Work item:
The listing below must be given again in full, exactly.

Working data:

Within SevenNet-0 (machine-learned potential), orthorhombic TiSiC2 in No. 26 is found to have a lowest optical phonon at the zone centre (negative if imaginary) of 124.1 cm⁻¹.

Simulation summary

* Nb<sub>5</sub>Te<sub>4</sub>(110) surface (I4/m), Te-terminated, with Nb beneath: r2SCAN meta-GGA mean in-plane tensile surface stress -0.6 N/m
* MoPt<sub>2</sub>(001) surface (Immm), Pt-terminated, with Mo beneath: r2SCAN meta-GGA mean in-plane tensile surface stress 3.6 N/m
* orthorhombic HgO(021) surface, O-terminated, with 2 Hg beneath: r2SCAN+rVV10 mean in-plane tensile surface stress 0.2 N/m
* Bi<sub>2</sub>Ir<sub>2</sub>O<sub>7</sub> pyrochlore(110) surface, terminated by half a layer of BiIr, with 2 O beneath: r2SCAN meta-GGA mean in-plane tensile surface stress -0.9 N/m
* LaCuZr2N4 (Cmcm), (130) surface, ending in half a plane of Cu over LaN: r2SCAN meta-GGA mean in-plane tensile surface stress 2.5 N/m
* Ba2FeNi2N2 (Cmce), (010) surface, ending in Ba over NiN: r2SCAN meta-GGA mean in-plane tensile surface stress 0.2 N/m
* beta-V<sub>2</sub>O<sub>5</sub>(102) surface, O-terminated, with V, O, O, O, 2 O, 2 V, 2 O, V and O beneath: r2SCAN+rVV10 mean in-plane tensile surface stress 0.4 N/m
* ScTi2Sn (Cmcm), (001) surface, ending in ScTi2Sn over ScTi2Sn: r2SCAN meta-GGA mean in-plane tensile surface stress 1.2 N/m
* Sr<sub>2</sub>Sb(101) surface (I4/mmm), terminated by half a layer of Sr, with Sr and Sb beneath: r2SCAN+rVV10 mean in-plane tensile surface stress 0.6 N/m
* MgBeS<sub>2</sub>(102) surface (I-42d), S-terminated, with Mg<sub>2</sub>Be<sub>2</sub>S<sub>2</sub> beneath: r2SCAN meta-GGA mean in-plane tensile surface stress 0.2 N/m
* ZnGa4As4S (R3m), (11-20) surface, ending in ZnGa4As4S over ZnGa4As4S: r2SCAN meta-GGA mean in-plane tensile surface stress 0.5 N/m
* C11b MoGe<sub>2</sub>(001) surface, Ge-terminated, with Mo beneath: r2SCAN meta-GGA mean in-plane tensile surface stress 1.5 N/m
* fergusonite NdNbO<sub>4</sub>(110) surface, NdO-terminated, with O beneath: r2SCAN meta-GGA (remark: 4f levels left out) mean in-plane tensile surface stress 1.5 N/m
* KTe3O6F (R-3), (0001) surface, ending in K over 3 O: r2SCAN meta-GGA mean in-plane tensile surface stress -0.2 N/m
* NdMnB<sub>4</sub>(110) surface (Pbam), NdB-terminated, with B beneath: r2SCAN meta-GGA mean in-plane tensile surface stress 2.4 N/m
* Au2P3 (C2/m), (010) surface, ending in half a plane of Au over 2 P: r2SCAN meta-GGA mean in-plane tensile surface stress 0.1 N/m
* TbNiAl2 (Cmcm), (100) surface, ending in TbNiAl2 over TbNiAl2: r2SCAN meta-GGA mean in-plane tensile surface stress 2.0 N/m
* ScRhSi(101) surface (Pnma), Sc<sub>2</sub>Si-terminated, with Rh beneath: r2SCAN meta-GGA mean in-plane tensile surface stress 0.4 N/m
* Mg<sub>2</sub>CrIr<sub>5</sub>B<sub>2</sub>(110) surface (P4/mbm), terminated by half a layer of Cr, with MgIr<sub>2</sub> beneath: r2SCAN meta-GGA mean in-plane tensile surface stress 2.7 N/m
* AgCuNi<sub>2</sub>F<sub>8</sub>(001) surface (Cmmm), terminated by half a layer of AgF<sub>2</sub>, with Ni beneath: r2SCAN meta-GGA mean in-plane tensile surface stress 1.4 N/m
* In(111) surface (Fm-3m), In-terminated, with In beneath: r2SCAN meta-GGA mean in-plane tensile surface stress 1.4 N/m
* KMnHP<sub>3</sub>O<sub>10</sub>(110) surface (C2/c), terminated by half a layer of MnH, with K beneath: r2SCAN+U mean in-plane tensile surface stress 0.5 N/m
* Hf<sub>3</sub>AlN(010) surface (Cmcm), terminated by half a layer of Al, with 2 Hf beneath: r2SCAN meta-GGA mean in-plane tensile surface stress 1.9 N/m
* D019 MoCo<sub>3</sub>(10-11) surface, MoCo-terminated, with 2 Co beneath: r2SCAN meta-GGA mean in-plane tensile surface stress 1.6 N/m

Response box:
Within SevenNet-0 (machine-learned potential), orthorhombic TiSiC2 in No. 26 is found to have a lowest optical phonon at the zone centre (negative if imaginary) of 124.1 cm⁻¹.

Simulation summary

* Nb<sub>5</sub>Te<sub>4</sub>(110) surface (I4/m), Te-terminated, with Nb beneath: r2SCAN meta-GGA mean in-plane tensile surface stress -0.6 N/m
* MoPt<sub>2</sub>(001) surface (Immm), Pt-terminated, with Mo beneath: r2SCAN meta-GGA mean in-plane tensile surface stress 3.6 N/m
* orthorhombic HgO(021) surface, O-terminated, with 2 Hg beneath: r2SCAN+rVV10 mean in-plane tensile surface stress 0.2 N/m
* Bi<sub>2</sub>Ir<sub>2</sub>O<sub>7</sub> pyrochlore(110) surface, terminated by half a layer of BiIr, with 2 O beneath: r2SCAN meta-GGA mean in-plane tensile surface stress -0.9 N/m
* LaCuZr2N4 (Cmcm), (130) surface, ending in half a plane of Cu over LaN: r2SCAN meta-GGA mean in-plane tensile surface stress 2.5 N/m
* Ba2FeNi2N2 (Cmce), (010) surface, ending in Ba over NiN: r2SCAN meta-GGA mean in-plane tensile surface stress 0.2 N/m
* beta-V<sub>2</sub>O<sub>5</sub>(102) surface, O-terminated, with V, O, O, O, 2 O, 2 V, 2 O, V and O beneath: r2SCAN+rVV10 mean in-plane tensile surface stress 0.4 N/m
* ScTi2Sn (Cmcm), (001) surface, ending in ScTi2Sn over ScTi2Sn: r2SCAN meta-GGA mean in-plane tensile surface stress 1.2 N/m
* Sr<sub>2</sub>Sb(101) surface (I4/mmm), terminated by half a layer of Sr, with Sr and Sb beneath: r2SCAN+rVV10 mean in-plane tensile surface stress 0.6 N/m
* MgBeS<sub>2</sub>(102) surface (I-42d), S-terminated, with Mg<sub>2</sub>Be<sub>2</sub>S<sub>2</sub> beneath: r2SCAN meta-GGA mean in-plane tensile surface stress 0.2 N/m
* ZnGa4As4S (R3m), (11-20) surface, ending in ZnGa4As4S over ZnGa4As4S: r2SCAN meta-GGA mean in-plane tensile surface stress 0.5 N/m
* C11b MoGe<sub>2</sub>(001) surface, Ge-terminated, with Mo beneath: r2SCAN meta-GGA mean in-plane tensile surface stress 1.5 N/m
* fergusonite NdNbO<sub>4</sub>(110) surface, NdO-terminated, with O beneath: r2SCAN meta-GGA (remark: 4f levels left out) mean in-plane tensile surface stress 1.5 N/m
* KTe3O6F (R-3), (0001) surface, ending in K over 3 O: r2SCAN meta-GGA mean in-plane tensile surface stress -0.2 N/m
* NdMnB<sub>4</sub>(110) surface (Pbam), NdB-terminated, with B beneath: r2SCAN meta-GGA mean in-plane tensile surface stress 2.4 N/m
* Au2P3 (C2/m), (010) surface, ending in half a plane of Au over 2 P: r2SCAN meta-GGA mean in-plane tensile surface stress 0.1 N/m
* TbNiAl2 (Cmcm), (100) surface, ending in TbNiAl2 over TbNiAl2: r2SCAN meta-GGA mean in-plane tensile surface stress 2.0 N/m
* ScRhSi(101) surface (Pnma), Sc<sub>2</sub>Si-terminated, with Rh beneath: r2SCAN meta-GGA mean in-plane tensile surface stress 0.4 N/m
* Mg<sub>2</sub>CrIr<sub>5</sub>B<sub>2</sub>(110) surface (P4/mbm), terminated by half a layer of Cr, with MgIr<sub>2</sub> beneath: r2SCAN meta-GGA mean in-plane tensile surface stress 2.7 N/m
* AgCuNi<sub>2</sub>F<sub>8</sub>(001) surface (Cmmm), terminated by half a layer of AgF<sub>2</sub>, with Ni beneath: r2SCAN meta-GGA mean in-plane tensile surface stress 1.4 N/m
* In(111) surface (Fm-3m), In-terminated, with In beneath: r2SCAN meta-GGA mean in-plane tensile surface stress 1.4 N/m
* KMnHP<sub>3</sub>O<sub>10</sub>(110) surface (C2/c), terminated by half a layer of MnH, with K beneath: r2SCAN+U mean in-plane tensile surface stress 0.5 N/m
* Hf<sub>3</sub>AlN(010) surface (Cmcm), terminated by half a layer of Al, with 2 Hf beneath: r2SCAN meta-GGA mean in-plane tensile surface stress 1.9 N/m
* D019 MoCo<sub>3</sub>(10-11) surface, MoCo-terminated, with 2 Co beneath: r2SCAN meta-GGA mean in-plane tensile surface stress 1.6 N/m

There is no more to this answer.